## EXERCISE REQUIREMENTS
Please repeat the lines below exactly. Begin with the line containing "r²SCAN+rVV10 run on La2" and go on through the line containing "r2SCAN run on rock".

[Opening AVAILABLE DATA section]

r2SCAN run on Cu4 Ga1 La2 Zn3 (space group P-4m2, tetragonal) finished: absorptive part of the interband relative permittivity at 3 eV = 6.5, absorptive part of the interband relative permittivity at 5 eV = 6.2
r2SCAN run on Ge2 Mg7 Pt1 (space group P3m1, trigonal) finished: absorptive part of the interband relative permittivity at 0.5 eV = 26, absorptive part of the interband relative permittivity at 0.75 eV = 25, absorptive part of the interband relative permittivity at 1 eV = 17, absorptive part of the interband relative permittivity at 1.25 eV = 10, absorptive part of the interband relative permittivity at 1.5 eV = 10, absorptive part of the interband relative permittivity at 2 eV = 14
r²SCAN+U run on Am2 Np1 O6 (space group P-3m1, trigonal) finished: absorptive part of the interband relative permittivity at 3 eV = 0.94, absorptive part of the interband relative permittivity at 5 eV = 4.0
r2SCAN run on Au1 Ga4 Pt1 (space group P4/mmm, tetragonal) finished: absorptive part of the interband relative permittivity at 0.5 eV = 55, absorptive part of the interband relative permittivity at 0.75 eV = 31, absorptive part of the interband relative permittivity at 1 eV = 22, absorptive part of the interband relative permittivity at 1.25 eV = 17, absorptive part of the interband relative permittivity at 1.5 eV = 12, absorptive part of the interband relative permittivity at 2 eV = 8.8
r2SCAN run on Au1 Cu1 Ta1 Ti1 (space group P4mm, tetragonal) finished: absorptive part of the interband relative permittivity at 3 eV = 16, absorptive part of the interband relative permittivity at 5 eV = 9.6
r²SCAN+U run on cubic BaFeO3 (space group Pm-3m, cubic) finished: absorptive part of the interband relative permittivity at 0.5 eV = 7.4, absorptive part of the interband relative permittivity at 0.75 eV = 7.8, absorptive part of the interband relative permittivity at 1 eV = 8.8, absorptive part of the interband relative permittivity at 1.25 eV = 5.2, absorptive part of the interband relative permittivity at 1.5 eV = 6.4, absorptive part of the interband relative permittivity at 2 eV = 5.7
r2SCAN run on Zr3In3Al2 (space group P-62m) finished: absorptive part of the interband relative permittivity at 0.5 eV = 35, absorptive part of the interband relative permittivity at 0.75 eV = 29, absorptive part of the interband relative permittivity at 1 eV = 35, absorptive part of the interband relative permittivity at 1.25 eV = 27, absorptive part of the interband relative permittivity at 1.5 eV = 24, absorptive part of the interband relative permittivity at 2 eV = 20
r²SCAN+rVV10 run on Ca2 Se3 Y1 (space group Immm, orthorhombic) finished: absorptive part of the interband relative permittivity at 0.5 eV = 0.49, absorptive part of the interband relative permittivity at 0.75 eV = 0.16, absorptive part of the interband relative permittivity at 1 eV = 2.7, absorptive part of the interband relative permittivity at 1.25 eV = 1.4, absorptive part of the interband relative permittivity at 1.5 eV = 0.85, absorptive part of the interband relative permittivity at 2 eV = 0.50
r2SCAN run on P1 Sb1 Sc4 Se2 (space group P2/m, monoclinic) finished: absorptive part of the interband relative permittivity at 0.5 eV = 6.7, absorptive part of the interband relative permittivity at 0.75 eV = 3.1, absorptive part of the interband relative permittivity at 1 eV = 11, absorptive part of the interband relative permittivity at 1.25 eV = 7.4, absorptive part of the interband relative permittivity at 1.5 eV = 7.6, absorptive part of the interband relative permittivity at 2 eV = 8.1
r2SCAN run on Mo4 Ta1 (space group I4/mmm, tetragonal) finished: absorptive part of the interband relative permittivity at 3 eV = 23, absorptive part of the interband relative permittivity at 5 eV = 20
r²SCAN+rVV10 run on La2 Sr1 Te3 (space group Immm, orthorhombic) finished: absorptive part of the interband relative permittivity at 3 eV = 1.9, absorptive part of the interband relative permittivity at 5 eV = 8.4
r2SCAN run on rock salt terbium monoselenide finished: absorptive part of the interband relative permittivity at 3 eV = 1.3, absorptive part of the interband relative permittivity at 5 eV = 5.9
r2SCAN run on Ca2 N5 W2 (space group C2/m, monoclinic) finished: absorptive part of the interband relative permittivity at 3 eV = 4.7, absorptive part of the interband relative permittivity at 5 eV = 6.3
r2SCAN run on Ca2 Ga4 Ir3 Ru1 (space group P-4m2, tetragonal) finished: absorptive part of the interband relative permittivity at 0.5 eV = 57, absorptive part of the interband relative permittivity at 0.75 eV = 50, absorptive part of the interband relative permittivity at 1 eV = 40, absorptive part of the interband relative permittivity at 1.25 eV = 34, absorptive part of the interband relative permittivity at 1.5 eV = 29, absorptive part of the interband relative permittivity at 2 eV = 22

[Closing AVAILABLE DATA section]

## SOLUTION FOR THIS TASK
r²SCAN+rVV10 run on La2 Sr1 Te3 (space group Immm, orthorhombic) finished: absorptive part of the interband relative permittivity at 3 eV = 1.9, absorptive part of the interband relative permittivity at 5 eV = 8.4
r2SCAN run on rock salt terbium monoselenide finished: absorptive part of the interband relative permittivity at 3 eV = 1.3, absorptive part of the interband relative permittivity at 5 eV = 5.9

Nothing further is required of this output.